* [Task prompt] Transcribe exactly each line of the entries, from the opening line to the line with "trigonal Mg$_2$Ga$_2$S$_5$ in", with both of those lines included.

----

Calculated properties

monoclinic P$_2$Se in P2$_1$/m by HSE06+D3(BJ) → calculated largest gap near E$_F$ 0.542 eV, calculated HOMO-LUMO gap 0.542 eV
trigonal CsPbBiCl$_6$ in P312, neutral interstitial cesium ($\mathrm{Cs_{i}}$), 27-atom cell by r²SCAN → calculated largest gap near E$_F$ 3.468 eV, calculated HOMO-LUMO gap 0.091 eV
orthorhombic Cd$_2$OS in Pnma by r²SCAN → calculated largest gap near E$_F$ 0.536 eV, calculated HOMO-LUMO gap 0.536 eV
rhombohedral CaLa$_2$ZrO$_6$ in R3, cerium-for-lanthanum substitution ($\mathrm{Ce_{La}}$) (site 2 of 2), 1 in 6 by PBE0-1/3 (remark: doubtful) → calculated largest gap near E$_F$ 5.446 eV
monoclinic BiSBr in P2$_1$/m, neutral vacant sulfur site ($\mathrm{Va_{S}}$), 24-atom cell by HSE06+D3(BJ) → calculated largest gap near E$_F$ 1.803 eV, calculated HOMO-LUMO gap 1.803 eV; vs observed: undoped BiSBr (Pnma): optical gap 1.96 eV (optical absorption)
rhombohedral Cd$_7$Se$_6$Te in R3m, neutral vacant selenium site ($\mathrm{Va_{Se}}$) (site 1 of 6), 42-atom cell by HSE06 → calculated largest gap near E$_F$ 0.779 eV, calculated HOMO-LUMO gap 0.779 eV
monoclinic BeCdZn$_2$S$_4$ in Cm, chlorine-for-sulfur substitution ($\mathrm{Cl_{S}}$) (site 1 of 8), 1 in 16 by RS-DDH (remark: doubtful) → calculated largest gap near E$_F$ 1.494 eV, M$_{tot}$ per cell 0.500 Bohr magnetons, highest spin magnetic moment among all atomic sites 0.060 Bohr magnetons
trigonal Mg$_2$Ga$_2$S$_5$ in P$\bar{3}$m1, neutral vacant gallium site ($\mathrm{Va_{Ga}}$), 36-atom cell by B1WC (remark: doubtful: the moment doesn't fit the electron count, so bands are partly filled on this k-mesh) → calculated largest gap near E$_F$ 0.710 eV, calculated HOMO-LUMO gap 0.000 eV, M$_{tot}$ per cell 1.5 Bohr magnetons, highest spin magnetic moment among all atomic sites 0.484 Bohr magnetons
rhombohedral TaIrCoAl in R3m, zinc-for-aluminum substitution ($\mathrm{Zn_{Al}}$), 1 in 8 by HSE06 (remark: doubtful: the moment doesn't fit the electron count, so bands are partly filled on this k-mesh) → calculated largest gap near E$_F$ 0.772 eV, calculated HOMO-LUMO gap 0.000 eV, M$_{tot}$ per cell 0.752 Bohr magnetons, highest spin magnetic moment among all atomic sites 1.856 Bohr magnetons
triclinic K$_2$Mo$_2$O$_7$ in P$\bar{1}$, fluorine-for-oxygen substitution ($\mathrm{F_{O}}$) (site 3 of 7), 1 in 28 by r²SCAN0 → calculated largest gap near E$_F$ 3.795 eV, calculated HOMO-LUMO gap 3.795 eV, M$_{tot}$ per cell 1 Bohr magnetons, highest spin magnetic moment among all atomic sites 0.514 Bohr magnetons
orthorhombic Pb$_5$S$_3$Se$_2$ in Fmmm by HSE06 → calculated largest gap near E$_F$ 0.804 eV, calculated HOMO-LUMO gap 0.804 eV
akimotoite (MgSiO$_3$) in R$\bar{3}$, tungsten-for-magnesium substitution ($\mathrm{W_{Mg}}$), 1 in 14 by GGA-PBEsol → calculated largest gap near E$_F$ 4.221 eV, calculated HOMO-LUMO gap 0.000 eV; vs observed: undoped MgSiO3 (enstatite, Pbca): band gap 8.8 eV (300 K, normal-incidence specular reflectance)
triclinic LiMnPO$_5$ in P$\bar{1}$, neutral manganese-on-lithium antisite defect ($\mathrm{Mn_{Li}}$), 32-atom cell by DD-RSH-CAM → calculated largest gap near E$_F$ 3.579 eV, calculated HOMO-LUMO gap 3.579 eV, M$_{tot}$ per cell 4 Bohr magnetons, highest spin magnetic moment among all atomic sites 4.347 Bohr magnetons
monoclinic HfGeN$_2$O in Cm, antimony-for-nitrogen substitution ($\mathrm{Sb_{N}}$) (next to 2 Ge and 1 Hf), 1 in 14 by GGA-PBEsol → calculated largest gap near E$_F$ 1.744 eV, calculated HOMO-LUMO gap 1.744 eV
monoclinic NaInP in C2/m, silicon-for-phosphorus substitution ($\mathrm{Si_{P}}$), 1 in 12 by BLYP+D3 → calculated largest gap near E$_F$ 0.307 eV, calculated HOMO-LUMO gap 0.000 eV
orthorhombic K$_2$NaI$_3$ in Immm by r²SCAN → calculated largest gap near E$_F$ 4.396 eV, calculated HOMO-LUMO gap 4.396 eV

----

* [Task solution]
Calculated properties

monoclinic P$_2$Se in P2$_1$/m by HSE06+D3(BJ) → calculated largest gap near E$_F$ 0.542 eV, calculated HOMO-LUMO gap 0.542 eV
trigonal CsPbBiCl$_6$ in P312, neutral interstitial cesium ($\mathrm{Cs_{i}}$), 27-atom cell by r²SCAN → calculated largest gap near E$_F$ 3.468 eV, calculated HOMO-LUMO gap 0.091 eV
orthorhombic Cd$_2$OS in Pnma by r²SCAN → calculated largest gap near E$_F$ 0.536 eV, calculated HOMO-LUMO gap 0.536 eV
rhombohedral CaLa$_2$ZrO$_6$ in R3, cerium-for-lanthanum substitution ($\mathrm{Ce_{La}}$) (site 2 of 2), 1 in 6 by PBE0-1/3 (remark: doubtful) → calculated largest gap near E$_F$ 5.446 eV
monoclinic BiSBr in P2$_1$/m, neutral vacant sulfur site ($\mathrm{Va_{S}}$), 24-atom cell by HSE06+D3(BJ) → calculated largest gap near E$_F$ 1.803 eV, calculated HOMO-LUMO gap 1.803 eV; vs observed: undoped BiSBr (Pnma): optical gap 1.96 eV (optical absorption)
rhombohedral Cd$_7$Se$_6$Te in R3m, neutral vacant selenium site ($\mathrm{Va_{Se}}$) (site 1 of 6), 42-atom cell by HSE06 → calculated largest gap near E$_F$ 0.779 eV, calculated HOMO-LUMO gap 0.779 eV
monoclinic BeCdZn$_2$S$_4$ in Cm, chlorine-for-sulfur substitution ($\mathrm{Cl_{S}}$) (site 1 of 8), 1 in 16 by RS-DDH (remark: doubtful) → calculated largest gap near E$_F$ 1.494 eV, M$_{tot}$ per cell 0.500 Bohr magnetons, highest spin magnetic moment among all atomic sites 0.060 Bohr magnetons
trigonal Mg$_2$Ga$_2$S$_5$ in P$\bar{3}$m1, neutral vacant gallium site ($\mathrm{Va_{Ga}}$), 36-atom cell by B1WC (remark: doubtful: the moment doesn't fit the electron count, so bands are partly filled on this k-mesh) → calculated largest gap near E$_F$ 0.710 eV, calculated HOMO-LUMO gap 0.000 eV, M$_{tot}$ per cell 1.5 Bohr magnetons, highest spin magnetic moment among all atomic sites 0.484 Bohr magnetons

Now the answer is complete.